### Directions:
Look for the word "half" in the records, and copy each line where it appears.

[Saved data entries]
-=-=-

Task: estimate the r2SCAN+U result for the (10$\bar{1}$0) facet of majindeite (Mg$_{2}$Mo$_{3}$O$_{8}$) (top layer 2 O, then Mg$_{2}$O$_{2}$, from the bulk band edges).
Answer: electron affinity 3.9 eV

Q: What does r2SCAN+rVV10 give for the (100) facet of Ba$_{4}$Si$_{3}$Br$_{2}$ (space group P2$_{1}$/c) (top layer Br, then Br, from the bulk band edges)?
A: The electron affinity is 3.4 eV.

Task: estimate the hybrid DFT (HSE06) result for the (031) facet of thallium(III) fluoride (space group Pnma) (top layer 0.5 F (out of 2 F), then a half layer of F, 0.5 F (out of 2 F), a half layer of Tl, a half layer of Tl, 1.5 F (out of 2 F), a half layer of F, F, 1.5 F (out of 2 F) and Tl, from the bulk band edges).
Answer: electron affinity 8.3 eV

Task: estimate the r2SCAN+rVV10 result for the (110) facet of MgBeSn$_{2}$As$_{4}$ (space group I$\bar{4}$) (top layer As, then MgSn, from the bulk band edges).
Answer: electron affinity 4.1 eV

Q: What does hybrid DFT (HSE06) give for the (01-12) surface of GaCr(BO3)2 (space group R-3) (ending in half a plane of O over half a plane of B2O2, half a plane of O and GaCr, from the bulk band edges)?
A: The electron affinity is 4.1 eV.

Task: estimate the DFT (r2SCAN) result for the (001) surface of Gd4Al4O11 (space group Pm) (ending in 2 O over Gd, Al2O and O, from the bulk band edges).
Answer: electron affinity 2.4 eV

Q: What does hybrid DFT (HSE06) give for the (130) facet of LuAP (space group Imma) (top layer a half layer of LuO, then O, from the bulk band edges)?
A: The electron affinity is 0.6 eV.

Q: What does hybrid DFT (HSE06) give for the (101) facet of tetragonal yttrium niobate (top layer YO, then O, O, Nb, O, O, Nb, O, O, YO and O, from the bulk band edges)?
A: The electron affinity is 1.1 eV.

Task: estimate the DFT (r2SCAN) result for the (11$\bar{2}$0) facet of Zn$_{4}$SeS$_{3}$ (space group R3m) (top layer Zn$_{4}$SeS$_{3}$, then Zn$_{4}$SeS$_{3}$, from the bulk band edges).
Answer: electron affinity 3.8 eV

Q: What does hybrid DFT (HSE06) give for the (001) facet of BeZnGe$_{2}$As$_{4}$ (space group I$\bar{4}$) (top layer a half layer of ZnGe, then 2 As, from the bulk band edges)?
A: The electron affinity is 3.3 eV.

Q: What does r2SCAN+rVV10 give for the (110) facet of K$_{3}$BP$_{2}$ (space group C2/c) (top layer P, then K, from the bulk band edges)?
A: The electron affinity is 1.8 eV.

Q: What does hybrid DFT (HSE06) give for the (110) facet of lithium orthogermanate (space group Cmcm) (top layer Li, then 2 Li, from the bulk band edges)?
A: The electron affinity is 0.1 eV.

Q: What does DFT (r2SCAN) give for the (110) surface of ThTi2O6 (space group C2/c) (ending in O over O and Ti, from the bulk band edges)?
A: The electron affinity is 4.2 eV.

Task: estimate the hybrid DFT (HSE06) result for the (100) facet of Be$_{2}$PN$_{3}$ (space group Cmc2$_{1}$) (top layer Be, then N, from the bulk band edges).
Answer: electron affinity 0.9 eV

Task: estimate the r2SCAN+rVV10 result for the (10$\bar{1}$4) facet of Na$_{4}$CdP$_{2}$ (space group R$\bar{3}$m) (top layer Na (out of NaP), then P (out of NaP) and Na, from the bulk band edges).
Answer: electron affinity 2.1 eV

Q: What does r2SCAN+U give for the (100) surface of Ca3Mn2O7 (space group Cmc21) (ending in O over Ca, from the bulk band edges)?
A: The electron affinity is 2.8 eV.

DFT results

Ca3Zn9InGa2 (Fmm2, No. 42)
functional: GGA-PBEsol
formation energy: -0.3 eV atom⁻¹

HfS2Br2 (C2/m, No. 12)
functional: LDA
remark: doubtful: it includes the strain energy of another functional's geometry
formation energy: -1.4 eV atom⁻¹

PbCdSe2 (P63mc, No. 186)
functional: r²SCAN
formation energy: -0.6 eV atom⁻¹

RuPt3 (P4/mmm, No. 123)
functional: GGA-PBEsol
formation energy: 0.0 eV atom⁻¹

HfZrMoS6 (P312)
functional: SCAN+rVV10
formation energy: -1.4 eV atom⁻¹

InGaAl8As4Sb6 (Pm, No. 6)
functional: GGA-PBEsol
formation energy: -0.2 eV atom⁻¹

Co3PdZr2Si4 (C222, No. 21)
functional: TPSS
remark: doubtful: it includes the strain energy of another functional's geometry
formation energy: -0.8 eV atom⁻¹

HfTe3Se (Ama2, No. 40)
functional: r²SCAN
formation energy: -0.6 eV atom⁻¹

Li2Cu2TiS4 (I-42m, No. 121)
functional: HSE
formation energy: -1.2 eV atom⁻¹

Au2In3 (P63/mmc, No. 194)
functional: mBEEF
formation energy: -0.4 eV atom⁻¹

BaSrAu4Al2Sn2 (Imma, No. 74)
functional: SOGGA11
formation energy: -0.7 eV atom⁻¹

Pt5Ag4 (I4/mmm, No. 139)
functional: SevenNet-0 (machine-learned potential)
formation energy: 0.0 eV atom⁻¹

Tl3ClBr2 (Immm)
functional: GGA-PBEsol
formation energy: -0.9 eV atom⁻¹

Y3Pd2Al7 (R-3m, No. 166)
functional: GGA-PBEsol
formation energy: -0.7 eV atom⁻¹

Hf2ZrPd4As4 (I-42m, No. 121)
functional: r²SCAN
formation energy: -0.8 eV atom⁻¹

DyCd2 (P6/mmm)
functional: BEEF-vdW
remark: doubtful: it includes the strain energy of another functional's geometry
formation energy: -0.3 eV atom⁻¹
- TiMn2Te6 (C2/m, #12): TM DOS near EF (about ±0.2 eV) 0.487 states/eV per atom, spin polarization near EF -32.75 %, maximum spin magnetic moment on a single atom 2.831 μ_B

-=-=-

### Solution to this exercise:
Task: estimate the hybrid DFT (HSE06) result for the (031) facet of thallium(III) fluoride (space group Pnma) (top layer 0.5 F (out of 2 F), then a half layer of F, 0.5 F (out of 2 F), a half layer of Tl, a half layer of Tl, 1.5 F (out of 2 F), a half layer of F, F, 1.5 F (out of 2 F) and Tl, from the bulk band edges).
Q: What does hybrid DFT (HSE06) give for the (01-12) surface of GaCr(BO3)2 (space group R-3) (ending in half a plane of O over half a plane of B2O2, half a plane of O and GaCr, from the bulk band edges)?
Q: What does hybrid DFT (HSE06) give for the (130) facet of LuAP (space group Imma) (top layer a half layer of LuO, then O, from the bulk band edges)?
Q: What does hybrid DFT (HSE06) give for the (001) facet of BeZnGe$_{2}$As$_{4}$ (space group I$\bar{4}$) (top layer a half layer of ZnGe, then 2 As, from the bulk band edges)?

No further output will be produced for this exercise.